(The task)
The expected result is every entry, retyped character for character.

(Excerpted data)
According to DFT-PBE, a HfTiNbN₃(110) slab [I4mm, tetragonal] (6.6 Å slab) (remark: doubtful: it includes the strain energy of another functional's geometry) has a surface energy of 1.4 J/m2.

Compound  System  Theory  Remark  Result
Si(100)-(2×1), with one H on each dimer atom  surface Si atom (bonded to H and 2 Si, and to C of the adsorbate; 0.1 Å above the adsorbate-free surface's top heavy atom; one of 2 alike) beside reacted NiCp2 (inserted into a surface Si-Si bond), coverage 0.85 per nm²  r2SCAN on r2SCAN+rVV10 geometries  other products may be lower  ground-state Bader charge of Si 1.30 e; Q_Bader of Si (final state, incl. core-hole charge) -0.06 e
hydroxylated α-cristobalite SiO₂(101) (single silanols, 4.9 OH/nm²)  Si atom (in C4H13N2Si; bonded to H and 2 N, and to O of the surface) of the adsorbed product of the step O-H* + SiH(NMe2)3 → O-SiH(NMe2)2* + HNMe2, coverage 0.61 per nm²  r2SCAN on r2SCAN+rVV10 geometries  the product may have lower forms  ground-state Bader charge of Si 3.01 e; Q_Bader of Si (final state, incl. core-hole charge) 2.86 e; core-hole-induced increase in the adsorbate's Bader electron count (overestimates CT) 0.21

tetragonal MgBi$_2$ intermetallic [P4/nmm, tetragonal]; r2SCAN+rVV10; interband ε2 (0.5 eV): 205; interband ε2 (0.75 eV): 75; interband ε2 (1 eV): 32; interband ε2 (1.25 eV): 18; interband ε2 (1.5 eV): 11; interband ε2 (2 eV): 8.5
monoclinic calcium silver tin selenide (CaAgSn$_2$Se$_4$) [P2/m, monoclinic]; r2SCAN+rVV10; interband ε2 (0.5 eV): 11; interband ε2 (0.75 eV): 15; interband ε2 (1 eV): 6.3; interband ε2 (1.25 eV): 1.9; interband ε2 (1.5 eV): 4.8; interband ε2 (2 eV): 5.7
cubic MgHfIr$_2$ intermetallic [Fm$\bar{3}$m, cubic]; r²SCAN; interband ε2 (0.5 eV): 86; interband ε2 (0.75 eV): 76; interband ε2 (1 eV): 64; interband ε2 (1.25 eV): 52; interband ε2 (1.5 eV): 39; interband ε2 (2 eV): 14
Ba2Pt3InGa4 [P-4m2]; r²SCAN; interband ε2 (0.5 eV): 61; interband ε2 (0.75 eV): 44; interband ε2 (1 eV): 33; interband ε2 (1.25 eV): 27; interband ε2 (1.5 eV): 23; interband ε2 (2 eV): 16
orthorhombic Ag$_2$SbSe$_2$S [Cmc2$_1$, orthorhombic]; r2SCAN+rVV10; interband ε2 (3 eV): 8.5; interband ε2 (5 eV): 7.2
Ca3Ga4 [Immm]; r²SCAN; interband ε2 (3 eV): 8.8; interband ε2 (5 eV): 5.6
tetragonal titanium nickel silicide (TiNi$_2$Si$_3$) [I4/mmm, tetragonal]; r²SCAN; interband ε2 (0.5 eV): 41; interband ε2 (0.75 eV): 27; interband ε2 (1 eV): 23; interband ε2 (1.25 eV): 26; interband ε2 (1.5 eV): 29; interband ε2 (2 eV): 22
monoclinic Ta$_2$PdSe$_4$S$_2$ [C2/m, monoclinic]; r2SCAN+rVV10; interband ε2 (3 eV): 12; interband ε2 (5 eV): 12
tetragonal La$_2$MgPt$_4$Zn$_3$ intermetallic [P$\bar{4}$m2, tetragonal]; r²SCAN; interband ε2 (3 eV): 11; interband ε2 (5 eV): 6.1
tetragonal ScHfPd$_2$ intermetallic [P4/mmm, tetragonal]; r²SCAN; interband ε2 (3 eV): 3.8; interband ε2 (5 eV): 13
tetragonal Ti$_2$Pd$_9$Sn intermetallic [P4/mmm, tetragonal]; r²SCAN; interband ε2 (0.5 eV): 15; interband ε2 (0.75 eV): 57; interband ε2 (1 eV): 41; interband ε2 (1.25 eV): 46; interband ε2 (1.5 eV): 50; interband ε2 (2 eV): 42
monoclinic barium gold germanide (Ba$_2$Au$_2$Ge) [C2/m, monoclinic]; r²SCAN; interband ε2 (0.5 eV): 32; interband ε2 (0.75 eV): 34; interband ε2 (1 eV): 22; interband ε2 (1.25 eV): 23; interband ε2 (1.5 eV): 20; interband ε2 (2 eV): 12
tetragonal MgZr$_2$Rh$_3$ intermetallic [P4/mmm, tetragonal]; r²SCAN; interband ε2 (0.5 eV): 65; interband ε2 (0.75 eV): 41; interband ε2 (1 eV): 34; interband ε2 (1.25 eV): 26; interband ε2 (1.5 eV): 19; interband ε2 (2 eV): 14
tetragonal Ru$_2$HfAl intermetallic [P4/mmm, tetragonal]; r²SCAN; interband ε2 (0.5 eV): 23; interband ε2 (0.75 eV): 13; interband ε2 (1 eV): 9.1; interband ε2 (1.25 eV): 6.5; interband ε2 (1.5 eV): 8.0; interband ε2 (2 eV): 12
rhombohedral zinc phosphide (Zn$_6$P$_5$) [R$\bar{3}$c, rhombohedral]; r²SCAN; interband ε2 (3 eV): 14; interband ε2 (5 eV): 13
Pd3Ag2Se2 [C2/m]; r²SCAN; interband ε2 (0.5 eV): 55; interband ε2 (0.75 eV): 38; interband ε2 (1 eV): 32; interband ε2 (1.25 eV): 26; interband ε2 (1.5 eV): 20; interband ε2 (2 eV): 13
tetragonal SrAg$_4$Sn$_2$ intermetallic [P4$_2$/mnm, tetragonal]; r²SCAN; interband ε2 (0.5 eV): 52; interband ε2 (0.75 eV): 47; interband ε2 (1 eV): 33; interband ε2 (1.25 eV): 25; interband ε2 (1.5 eV): 20; interband ε2 (2 eV): 18
hexagonal Mg$_3$Pd intermetallic [P6$_3$/mmc, hexagonal]; r²SCAN; interband ε2 (0.5 eV): 55; interband ε2 (0.75 eV): 28; interband ε2 (1 eV): 22; interband ε2 (1.25 eV): 15; interband ε2 (1.5 eV): 8.1; interband ε2 (2 eV): 9.2
monoclinic iridium germanide (IrGe$_2$) [C2/m, monoclinic]; r²SCAN; interband ε2 (0.5 eV): 22; interband ε2 (0.75 eV): 13; interband ε2 (1 eV): 14; interband ε2 (1.25 eV): 15; interband ε2 (1.5 eV): 14; interband ε2 (2 eV): 16
orthorhombic Ni$_2$IrZn intermetallic [Pmm2, orthorhombic]; r²SCAN; interband ε2 (0.5 eV): 99; interband ε2 (0.75 eV): 58; interband ε2 (1 eV): 57; interband ε2 (1.25 eV): 45; interband ε2 (1.5 eV): 32; interband ε2 (2 eV): 23
tetragonal tantalum gallium germanide (Ta$_5$GaGe$_2$) [I4/mcm, tetragonal]; r²SCAN; interband ε2 (3 eV): 15; interband ε2 (5 eV): 12
hexagonal neodymium palladium phosphide (NdPdP) [P6$_3$/mmc, hexagonal]; r²SCAN; interband ε2 (3 eV): 8.7; interband ε2 (5 eV): 8.3
tetragonal Rh$_2$ZnGa$_2$ intermetallic [P4/mbm, tetragonal]; r²SCAN; interband ε2 (3 eV): 8.8; interband ε2 (5 eV): 9.4
trigonal Ni$_2$Ga intermetallic [P$\bar{3}$m1, trigonal]; r²SCAN; interband ε2 (3 eV): 6.5; interband ε2 (5 eV): 9.4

(Output for this exercise)
According to DFT-PBE, a HfTiNbN₃(110) slab [I4mm, tetragonal] (6.6 Å slab) (remark: doubtful: it includes the strain energy of another functional's geometry) has a surface energy of 1.4 J/m2.

Compound  System  Theory  Remark  Result
Si(100)-(2×1), with one H on each dimer atom  surface Si atom (bonded to H and 2 Si, and to C of the adsorbate; 0.1 Å above the adsorbate-free surface's top heavy atom; one of 2 alike) beside reacted NiCp2 (inserted into a surface Si-Si bond), coverage 0.85 per nm²  r2SCAN on r2SCAN+rVV10 geometries  other products may be lower  ground-state Bader charge of Si 1.30 e; Q_Bader of Si (final state, incl. core-hole charge) -0.06 e
hydroxylated α-cristobalite SiO₂(101) (single silanols, 4.9 OH/nm²)  Si atom (in C4H13N2Si; bonded to H and 2 N, and to O of the surface) of the adsorbed product of the step O-H* + SiH(NMe2)3 → O-SiH(NMe2)2* + HNMe2, coverage 0.61 per nm²  r2SCAN on r2SCAN+rVV10 geometries  the product may have lower forms  ground-state Bader charge of Si 3.01 e; Q_Bader of Si (final state, incl. core-hole charge) 2.86 e; core-hole-induced increase in the adsorbate's Bader electron count (overestimates CT) 0.21

tetragonal MgBi$_2$ intermetallic [P4/nmm, tetragonal]; r2SCAN+rVV10; interband ε2 (0.5 eV): 205; interband ε2 (0.75 eV): 75; interband ε2 (1 eV): 32; interband ε2 (1.25 eV): 18; interband ε2 (1.5 eV): 11; interband ε2 (2 eV): 8.5
monoclinic calcium silver tin selenide (CaAgSn$_2$Se$_4$) [P2/m, monoclinic]; r2SCAN+rVV10; interband ε2 (0.5 eV): 11; interband ε2 (0.75 eV): 15; interband ε2 (1 eV): 6.3; interband ε2 (1.25 eV): 1.9; interband ε2 (1.5 eV): 4.8; interband ε2 (2 eV): 5.7
cubic MgHfIr$_2$ intermetallic [Fm$\bar{3}$m, cubic]; r²SCAN; interband ε2 (0.5 eV): 86; interband ε2 (0.75 eV): 76; interband ε2 (1 eV): 64; interband ε2 (1.25 eV): 52; interband ε2 (1.5 eV): 39; interband ε2 (2 eV): 14
Ba2Pt3InGa4 [P-4m2]; r²SCAN; interband ε2 (0.5 eV): 61; interband ε2 (0.75 eV): 44; interband ε2 (1 eV): 33; interband ε2 (1.25 eV): 27; interband ε2 (1.5 eV): 23; interband ε2 (2 eV): 16
orthorhombic Ag$_2$SbSe$_2$S [Cmc2$_1$, orthorhombic]; r2SCAN+rVV10; interband ε2 (3 eV): 8.5; interband ε2 (5 eV): 7.2
Ca3Ga4 [Immm]; r²SCAN; interband ε2 (3 eV): 8.8; interband ε2 (5 eV): 5.6
tetragonal titanium nickel silicide (TiNi$_2$Si$_3$) [I4/mmm, tetragonal]; r²SCAN; interband ε2 (0.5 eV): 41; interband ε2 (0.75 eV): 27; interband ε2 (1 eV): 23; interband ε2 (1.25 eV): 26; interband ε2 (1.5 eV): 29; interband ε2 (2 eV): 22
monoclinic Ta$_2$PdSe$_4$S$_2$ [C2/m, monoclinic]; r2SCAN+rVV10; interband ε2 (3 eV): 12; interband ε2 (5 eV): 12
tetragonal La$_2$MgPt$_4$Zn$_3$ intermetallic [P$\bar{4}$m2, tetragonal]; r²SCAN; interband ε2 (3 eV): 11; interband ε2 (5 eV): 6.1
tetragonal ScHfPd$_2$ intermetallic [P4/mmm, tetragonal]; r²SCAN; interband ε2 (3 eV): 3.8; interband ε2 (5 eV): 13
tetragonal Ti$_2$Pd$_9$Sn intermetallic [P4/mmm, tetragonal]; r²SCAN; interband ε2 (0.5 eV): 15; interband ε2 (0.75 eV): 57; interband ε2 (1 eV): 41; interband ε2 (1.25 eV): 46; interband ε2 (1.5 eV): 50; interband ε2 (2 eV): 42
monoclinic barium gold germanide (Ba$_2$Au$_2$Ge) [C2/m, monoclinic]; r²SCAN; interband ε2 (0.5 eV): 32; interband ε2 (0.75 eV): 34; interband ε2 (1 eV): 22; interband ε2 (1.25 eV): 23; interband ε2 (1.5 eV): 20; interband ε2 (2 eV): 12
tetragonal MgZr$_2$Rh$_3$ intermetallic [P4/mmm, tetragonal]; r²SCAN; interband ε2 (0.5 eV): 65; interband ε2 (0.75 eV): 41; interband ε2 (1 eV): 34; interband ε2 (1.25 eV): 26; interband ε2 (1.5 eV): 19; interband ε2 (2 eV): 14
tetragonal Ru$_2$HfAl intermetallic [P4/mmm, tetragonal]; r²SCAN; interband ε2 (0.5 eV): 23; interband ε2 (0.75 eV): 13; interband ε2 (1 eV): 9.1; interband ε2 (1.25 eV): 6.5; interband ε2 (1.5 eV): 8.0; interband ε2 (2 eV): 12
rhombohedral zinc phosphide (Zn$_6$P$_5$) [R$\bar{3}$c, rhombohedral]; r²SCAN; interband ε2 (3 eV): 14; interband ε2 (5 eV): 13
Pd3Ag2Se2 [C2/m]; r²SCAN; interband ε2 (0.5 eV): 55; interband ε2 (0.75 eV): 38; interband ε2 (1 eV): 32; interband ε2 (1.25 eV): 26; interband ε2 (1.5 eV): 20; interband ε2 (2 eV): 13
tetragonal SrAg$_4$Sn$_2$ intermetallic [P4$_2$/mnm, tetragonal]; r²SCAN; interband ε2 (0.5 eV): 52; interband ε2 (0.75 eV): 47; interband ε2 (1 eV): 33; interband ε2 (1.25 eV): 25; interband ε2 (1.5 eV): 20; interband ε2 (2 eV): 18
hexagonal Mg$_3$Pd intermetallic [P6$_3$/mmc, hexagonal]; r²SCAN; interband ε2 (0.5 eV): 55; interband ε2 (0.75 eV): 28; interband ε2 (1 eV): 22; interband ε2 (1.25 eV): 15; interband ε2 (1.5 eV): 8.1; interband ε2 (2 eV): 9.2
monoclinic iridium germanide (IrGe$_2$) [C2/m, monoclinic]; r²SCAN; interband ε2 (0.5 eV): 22; interband ε2 (0.75 eV): 13; interband ε2 (1 eV): 14; interband ε2 (1.25 eV): 15; interband ε2 (1.5 eV): 14; interband ε2 (2 eV): 16
orthorhombic Ni$_2$IrZn intermetallic [Pmm2, orthorhombic]; r²SCAN; interband ε2 (0.5 eV): 99; interband ε2 (0.75 eV): 58; interband ε2 (1 eV): 57; interband ε2 (1.25 eV): 45; interband ε2 (1.5 eV): 32; interband ε2 (2 eV): 23
tetragonal tantalum gallium germanide (Ta$_5$GaGe$_2$) [I4/mcm, tetragonal]; r²SCAN; interband ε2 (3 eV): 15; interband ε2 (5 eV): 12
hexagonal neodymium palladium phosphide (NdPdP) [P6$_3$/mmc, hexagonal]; r²SCAN; interband ε2 (3 eV): 8.7; interband ε2 (5 eV): 8.3
tetragonal Rh$_2$ZnGa$_2$ intermetallic [P4/mbm, tetragonal]; r²SCAN; interband ε2 (3 eV): 8.8; interband ε2 (5 eV): 9.4
trigonal Ni$_2$Ga intermetallic [P$\bar{3}$m1, trigonal]; r²SCAN; interband ε2 (3 eV): 6.5; interband ε2 (5 eV): 9.4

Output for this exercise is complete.